**PROBLEM DETAILS**
Copy exactly the stretch of data below from the line with "O 8.883 9.429 14.609" through the line with "Hf 4.919 0.618 16.216", including both of those lines.

**DATA SECTION**
O 2.519 5.228 24.488
Hf 5.041 10.306 24.551
Hf 10.465 7.877 24.728
O 8.57 9.016 24.815
O 3.164 0.457 24.865
O 9.377 1.118 25.033
O 3.529 8.924 24.962
Hf 7.449 1.776 25.113
In 9.405 4.722 25.311
O 6.931 6.56 25.446
O 5.002 3.892 25.512
O 5.505 1.135 25.584
O 1.243 7.303 25.627
Hf 1.786 10.15 25.569
In 3.572 2.272 25.883
O 7.857 3.587 26.186

A periodic cell (GaHHf40In51O158, charge +3), relaxed in r2SCAN:
251
Lattice="11 0 0 0 11 0 0 0 26.2338" pbc="T T T"
O 10.884 9.52 0.019
Hf 7.719 8.158 0.244
Hf 5.573 5.508 0.325
O 9.526 7.185 0.295
O 5.833 9.484 0.284
O 10.962 4.593 0.456
O 3.873 6.458 0.542
In 9.823 0.251 0.639
O 1.076 0.867 0.557
In 1.785 5.71 0.635
O 7.737 0.891 0.75
O 2.726 3.703 0.994
O 2.783 9.736 1.113
In 5.748 0.366 1.41
In 0.775 2.906 1.365
In 4.272 8.32 1.367
O 3.811 1.31 1.607
O 6.524 7.197 1.661
O 8.671 9.373 1.697
O 9.917 2.008 1.885
In 10.734 8.382 1.903
In 7.947 2.885 2.043
O 5.616 4.621 2.098
O 1.534 7.339 2.076
In 2.149 0.199 2.454
O 6.135 2.04 2.669
In 4.228 3.099 2.706
O 1.073 4.858 2.899
O 8.284 4.717 3.093
O 0.214 10.251 3.076
O 1.399 2.012 3.27
O 5.658 10.222 3.281
In 6.53 5.95 3.442
O 4.264 7.556 3.364
In 7.486 9.193 3.354
In 10.183 5.39 3.594
In 2.396 6.5 3.759
O 10.066 7.516 3.763
In 10.334 1.47 3.898
O 8.295 1.989 4.119
O 3.565 4.538 4.192
O 7.164 7.584 4.532
O 2.711 10.602 4.502
In 6.392 0.972 4.598
In 1.626 3.655 4.628
O 4.401 2.004 4.676
O 10.476 3.487 4.751
In 4.266 9.084 4.821
In 0.829 9.635 5.02
O 7.895 10.39 5.027
O 2.273 8.089 5.303
O 6.47 4.999 5.407
In 8.341 3.63 5.475
O 1.356 5.627 5.574
In 8.985 7.612 5.635
O 10.752 0.531 5.69
O 9.258 5.576 5.692
In 4.862 3.696 5.832
In 3.255 0.897 6.135
O 5.123 10.675 6.199
O 6.756 2.381 6.27
O 1.929 2.637 6.429
O 10.43 8.96 6.51
O 4.679 7.88 6.589
In 9.028 10.641 6.689
In 2.76 6.684 6.895
In 10.819 5.058 6.982
In 6.117 6.36 7.072
O 7.615 7.982 7.212
O 4.274 5.177 7.257
O 9.72 3.229 7.422
In 0.37 1.722 7.455
O 4.25 2.311 7.535
O 1.923 10.934 7.59
In 5.791 9.376 7.791
In 6.082 1.453 8.014
O 1.634 5.124 8.155
O 10.254 6.608 8.322
O 7.477 10.819 8.259
O 10.215 0.238 8.352
In 3.018 3.663 8.527
In 0.426 9.35 8.494
O 7.34 5.337 8.603
O 1.942 7.786 8.57
In 8.367 7.26 9.063
O 5.886 7.799 9.134
O 4.771 10.97 9.097
O 1.496 2.268 9.337
In 8.705 3.591 9.291
H 2.624 7.934 9.265
In 2.652 0.466 9.548
O 6.803 2.649 9.516
O 9.656 8.982 9.646
In 0.713 5.988 9.783
In 8.881 10.994 9.973
O 10.378 4.43 10.098
O 4.062 4.316 10.177
In 6.056 4.602 10.152
O 1.41 9.994 10.324
O 9.397 1.917 10.661
Ga 5.31 7.907 10.868
O 3.437 7.531 10.954
In 5.342 0.46 11.063
In 0.343 2.878 11.118
O 8.024 7.36 11.104
O 3.483 1.226 11.357
O 7.713 4.389 11.433
O 0.511 7.173 11.448
O 1.636 4.742 11.541
O 5.631 6.215 11.629
O 5.851 9.511 11.614
In 9.744 8.301 11.755
In 3.604 5.479 11.928
In 1.961 8.707 11.854
O 8.967 10.269 11.975
O 6.889 1.048 12.182
In 8.25 2.653 12.417
In 7.554 6.09 12.693
O 0.924 1.579 12.785
O 10.208 3.692 12.915
In 0.152 5.53 12.947
In 2.98 2.342 13.089
O 4.44 3.811 13.128
O 0.27 9.087 13.239
In 7.204 10.227 13.221
O 9.467 6.88 13.411
O 3.197 9.201 13.451
In 10.329 10.905 13.479
O 6.14 8.454 13.894
O 9.233 1.564 14.006
O 3.576 6.307 13.956
O 7.146 3.247 14.196
O 1.614 3.896 14.201
O 6.579 5.867 14.522
O 3.688 1.021 14.568
Hf 0.105 2.636 14.591
O 8.883 9.429 14.609
Hf 4.239 8.073 14.727
O 0.672 6.336 14.825
In 2.219 10.498 14.784
Hf 5.447 4.127 14.852
O 6.909 0.278 15.1
Hf 10.432 7.97 15.148
O 0.48 0.549 15.189
O 6.312 8.412 15.378
Hf 2.386 5.442 15.507
Hf 7.965 2.106 15.672
O 9.643 3.544 15.685
O 1.223 8.839 15.679
O 3.596 3.832 15.907
O 3.829 9.709 16.075
Hf 4.919 0.618 16.216
O 9.115 6.387 16.189
O 5.901 2.513 16.305
Hf 7.136 6.683 16.406
O 3.374 7.127 16.354
Hf 8.099 9.997 16.492
O 9.195 0.716 16.619
O 0.929 2.496 16.591
O 5.715 5.229 16.711
O 9.861 8.928 16.924
Hf 9.375 4.669 17.318
Hf 0.133 0.855 17.444
O 1.781 5.041 17.385
Hf 2.298 8.543 17.392
O 8.044 3.145 17.533
O 7.254 8.355 17.488
O 6.299 10.803 17.466
O 3.58 1.094 17.591
Hf 2.592 3.119 17.677
O 1.323 10.317 17.989
Hf 6.27 3.92 18.08
O 0.772 7.43 18.1
O 7.647 5.582 18.242
O 4.427 3.346 18.578
O 10.633 4.449 18.783
O 8.539 10.168 18.79
O 10.061 1.569 19.038
O 1.5 1.677 18.959
Hf 10.178 8.615 18.971
Hf 6.55 9.672 19.106
O 3.206 9.053 19.181
Hf 2.923 0.146 19.433
Hf 1.255 5.805 19.366
O 5.826 7.873 19.493
O 2.152 3.885 19.643
O 3.179 6.267 19.598
O 8.996 7.303 19.811
O 4.974 10.756 19.894
O 6.128 4.478 20.101
Hf 0.233 2.937 20.16
Hf 7.135 6.42 20.246
Hf 8.947 0.552 20.428
O 10.536 9.996 20.371
O 7.218 1.802 20.576
Hf 4.107 3.657 20.552
O 0.443 7.512 20.571
Hf 4.03 7.667 20.567
O 3.653 1.692 20.813
O 7.21 10.241 21.03
O 0.306 4.94 21.166
O 1.966 10.731 21.237
O 9.59 2.471 21.343
O 8.463 5.141 21.255
Hf 5.652 0.774 21.55
O 5.469 6.627 21.553
Hf 7.477 3.489 21.831
Hf 0.874 9.116 21.816
Hf 9.899 6.55 21.859
O 1.103 2.48 21.997
O 3.21 4.721 21.984
O 7.817 7.568 21.997
O 5.394 2.845 22.146
O 2.763 8.056 22.077
O 9.289 0.145 22.392
O 10.011 8.535 22.663
O 4.271 10.916 22.729
Hf 2.506 1.084 22.832
Hf 8.043 9.564 22.898
Hf 1.332 4.461 23.02
O 6.487 4.784 23.195
O 0.658 6.484 23.167
Hf 10.244 1.784 23.293
Hf 6.505 6.802 23.41
O 6.785 0.323 23.504
O 8.23 2.783 23.516
Hf 4.457 4.412 23.624
O 6.16 8.836 23.627
O 0.831 0.577 23.803
O 3.019 2.833 23.82
O 9.227 6.278 23.902
O 1.161 9.029 23.874
O 10.776 3.658 24.013
O 4.587 6.437 24.024
Hf 2.63 7.306 24.06
O 2.508 5.231 24.497
Hf 5.039 10.311 24.544
Hf 10.466 7.88 24.717
O 8.574 9.019 24.811
O 3.163 0.455 24.862
O 9.375 1.127 25.026
O 3.529 8.921 24.955
Hf 7.447 1.783 25.109
In 9.413 4.735 25.325
O 6.914 6.568 25.438
O 5.007 3.892 25.513
O 5.507 1.13 25.589
O 1.251 7.316 25.616
Hf 1.785 10.147 25.562
In 3.578 2.265 25.884
O 7.855 3.598 26.191

A periodic cell (GaHHf40In51O158, charge +1), relaxed in r2SCAN:
251
Lattice="11 0 0 0 11 0 0 0 26.2338" pbc="T T T"
O 10.904 9.5 0.029
O 9.54 7.148 0.23
Hf 7.733 8.201 0.194
O 5.895 9.485 0.239
Hf 5.601 5.473 0.31
O 0.037 4.59 0.403
In 9.869 0.262 0.595
O 1.108 0.81 0.59
In 1.844 5.723 0.56
O 3.941 6.477 0.58
O 7.764 0.904 0.732
O 2.759 3.687 1.002
O 2.864 9.628 1.169
In 5.778 0.341 1.396
In 0.801 2.926 1.429
In 4.445 8.302 1.502
O 3.817 1.258 1.596
O 6.578 7.266 1.738
O 8.697 9.338 1.674
O 9.947 1.994 1.885
In 10.71 8.315 1.918
In 7.96 2.833 2.045
O 5.631 4.591 2.083
O 1.473 7.205 2.121
In 2.176 0.122 2.478
O 6.141 1.989 2.686
In 4.236 3.042 2.697
O 1.025 4.699 2.921
O 8.278 4.646 3.119
O 0.241 10.143 3.087
O 5.654 10.065 3.167
O 1.398 1.913 3.296
In 7.497 9.021 3.32
O 4.295 7.416 3.447
In 6.518 5.889 3.466
In 10.183 5.312 3.668
O 9.926 7.422 3.74
In 2.396 6.377 3.784
In 10.336 1.375 3.896
O 8.299 1.872 4.1
O 3.537 4.446 4.178
O 2.722 10.458 4.489
In 6.372 0.826 4.589
O 4.345 1.9 4.63
O 7.102 7.503 4.635
In 1.616 3.539 4.669
O 10.453 3.388 4.8
In 4.289 8.948 4.915
O 7.928 10.278 4.925
In 0.84 9.519 5.041
O 2.282 7.966 5.33
O 6.426 4.885 5.377
In 8.295 3.502 5.464
O 1.287 5.524 5.552
O 10.783 0.412 5.673
O 9.202 5.448 5.75
In 8.93 7.488 5.704
In 4.828 3.569 5.814
In 3.248 0.76 6.112
O 5.143 10.575 6.135
O 6.685 2.295 6.211
O 1.875 2.478 6.451
O 10.377 8.823 6.468
In 9.058 10.562 6.61
O 4.7 7.819 6.707
In 10.793 4.794 6.984
In 6.051 6.201 7.037
In 2.648 6.598 6.986
O 4.209 5.068 7.204
O 9.672 2.969 7.402
O 7.513 7.798 7.392
In 0.37 1.484 7.535
O 4.224 2.18 7.49
O 1.914 10.77 7.543
In 6.03 1.293 7.958
In 5.867 9.218 7.961
O 7.497 10.797 7.986
O 1.594 4.902 8.112
O 10.339 6.469 8.196
O 10.206 10.957 8.39
In 2.971 3.476 8.504
In 0.441 9.074 8.535
O 7.271 5.237 8.588
O 1.923 7.574 8.684
In 8.55 6.951 9.034
O 4.719 10.769 8.98
In 8.709 3.264 9.304
O 1.514 2.067 9.382
O 6.769 2.478 9.446
H 4.232 7.391 9.443
O 5.195 7.471 9.351
In 2.649 0.233 9.512
In 0.803 5.928 9.743
O 9.666 8.7 9.703
O 10.381 4.288 9.901
In 8.688 10.621 9.935
O 4.05 4.141 10.121
In 6.053 4.409 10.126
O 6.829 9.348 10.059
O 1.344 9.861 10.352
O 9.309 1.61 10.67
Ga 6.157 7.672 11.006
In 5.404 10.649 11.015
In 0.299 2.859 11.124
O 7.965 7.017 11.08
O 3.613 0.631 11.323
O 7.769 4.014 11.315
O 1.623 4.677 11.43
O 0.413 7.089 11.43
O 5.727 5.918 11.667
In 9.638 8.175 11.818
In 3.635 5.189 11.942
In 1.823 8.665 11.944
O 3.316 7.251 12.137
O 8.805 10.09 12.1
In 7.976 2.19 12.311
O 6.576 0.641 12.354
O 5.579 8.862 12.362
In 7.853 5.512 12.735
O 1.085 1.715 12.764
O 10.194 3.754 12.847
In 3.205 1.916 12.856
O 4.456 3.503 12.991
In 0.278 5.539 12.98
O 0.121 9.007 13.299
O 9.455 6.761 13.407
O 3.063 9.391 13.51
In 7.052 9.937 13.571
In 10.191 10.819 13.592
O 9.233 1.594 13.946
O 7.073 3.158 14.028
Hf 4.276 7.843 13.97
O 4.042 5.778 14.126
O 1.49 4.148 14.253
Hf 0.12 2.728 14.506
O 6.81 5.671 14.483
O 3.783 1.06 14.647
Hf 5.339 4.158 14.749
O 0.771 6.527 14.819
O 6.084 8.265 14.818
O 8.816 9.42 14.76
In 2.275 10.597 14.944
O 0.479 0.637 15.136
O 6.924 0.329 15.236
Hf 10.441 8.007 15.217
Hf 2.456 5.523 15.51
Hf 7.961 2.262 15.626
O 9.621 3.684 15.609
O 1.12 9.02 15.758
O 3.555 3.806 15.901
O 3.303 7.417 15.87
O 9.055 6.589 16.165
Hf 6.979 6.92 16.152
Hf 4.95 0.709 16.325
O 5.92 2.695 16.279
O 3.778 10.01 16.423
O 9.24 0.918 16.609
O 0.926 2.594 16.557
O 5.607 5.463 16.607
Hf 8.172 10.188 16.646
O 9.885 9.064 17.015
Hf 9.327 4.854 17.244
Hf 2.406 8.646 17.265
O 7.085 8.585 17.308
Hf 0.155 0.961 17.431
O 1.915 5.2 17.408
O 8.019 3.338 17.474
O 6.387 0.097 17.637
O 3.645 1.324 17.716
Hf 2.593 3.197 17.664
Hf 6.224 4.149 17.962
O 1.371 10.425 17.991
O 0.826 7.524 18.096
O 7.585 5.766 18.171
O 4.399 3.627 18.544
O 10.633 4.578 18.699
O 8.543 10.224 18.834
O 10.043 1.649 19.032
O 1.466 1.764 18.954
Hf 10.27 8.691 18.991
Hf 6.525 9.755 19.106
O 3.176 9.063 19.177
Hf 1.28 5.907 19.338
Hf 2.904 0.199 19.381
O 5.845 7.927 19.455
O 2.121 3.96 19.648
O 3.224 6.28 19.666
O 9.049 7.365 19.793
O 4.926 10.75 19.933
Hf 0.207 3.048 20.119
O 6.173 4.55 20.068
Hf 7.162 6.485 20.181
Hf 8.938 0.631 20.421
O 10.57 10.092 20.392
Hf 4.099 3.778 20.516
Hf 4.053 7.747 20.548
O 7.211 1.855 20.593
O 0.488 7.604 20.59
O 3.69 1.791 20.748
O 7.187 10.305 21.033
O 0.287 5.037 21.151
O 2.007 10.81 21.222
O 9.573 2.571 21.325
O 8.463 5.227 21.253
Hf 5.615 0.859 21.515
O 5.509 6.69 21.537
Hf 7.474 3.562 21.799
Hf 9.9 6.637 21.835
Hf 0.904 9.212 21.826
O 1.095 2.577 21.968
O 3.197 4.777 22.007
O 7.842 7.659 21.972
O 5.382 2.939 22.127
O 2.796 8.126 22.076
O 9.264 0.228 22.378
O 4.278 0.018 22.746
O 10.037 8.618 22.666
Hf 2.477 1.146 22.823
Hf 8.046 9.629 22.882
Hf 1.312 4.53 23.006
O 6.502 4.824 23.211
O 0.653 6.548 23.194
Hf 10.228 1.872 23.261
Hf 6.541 6.835 23.375
O 6.797 0.358 23.532
O 8.194 2.81 23.489
Hf 4.467 4.435 23.607
O 6.184 8.868 23.627
O 0.787 0.639 23.706
O 3.024 2.86 23.835
O 9.204 6.347 23.87
O 1.201 9.09 23.875
O 10.74 3.746 23.983
O 4.607 6.459 24.001
Hf 2.674 7.349 24.029
O 2.5 5.276 24.514
Hf 5.054 10.347 24.526
Hf 10.501 7.928 24.691
O 8.611 9.078 24.807
O 3.119 0.438 24.877
O 3.586 8.932 24.927
O 9.393 1.201 25.019
Hf 7.455 1.82 25.093
In 9.423 4.84 25.364
O 5.004 3.896 25.498
O 6.905 6.599 25.452
O 5.505 1.152 25.597
O 1.327 7.422 25.625
Hf 1.856 10.052 25.651
In 3.567 2.244 25.882
O 7.859 3.649 26.198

**FINISHED EXERCISE**
O 8.883 9.429 14.609
Hf 4.239 8.073 14.727
O 0.672 6.336 14.825
In 2.219 10.498 14.784
Hf 5.447 4.127 14.852
O 6.909 0.278 15.1
Hf 10.432 7.97 15.148
O 0.48 0.549 15.189
O 6.312 8.412 15.378
Hf 2.386 5.442 15.507
Hf 7.965 2.106 15.672
O 9.643 3.544 15.685
O 1.223 8.839 15.679
O 3.596 3.832 15.907
O 3.829 9.709 16.075
Hf 4.919 0.618 16.216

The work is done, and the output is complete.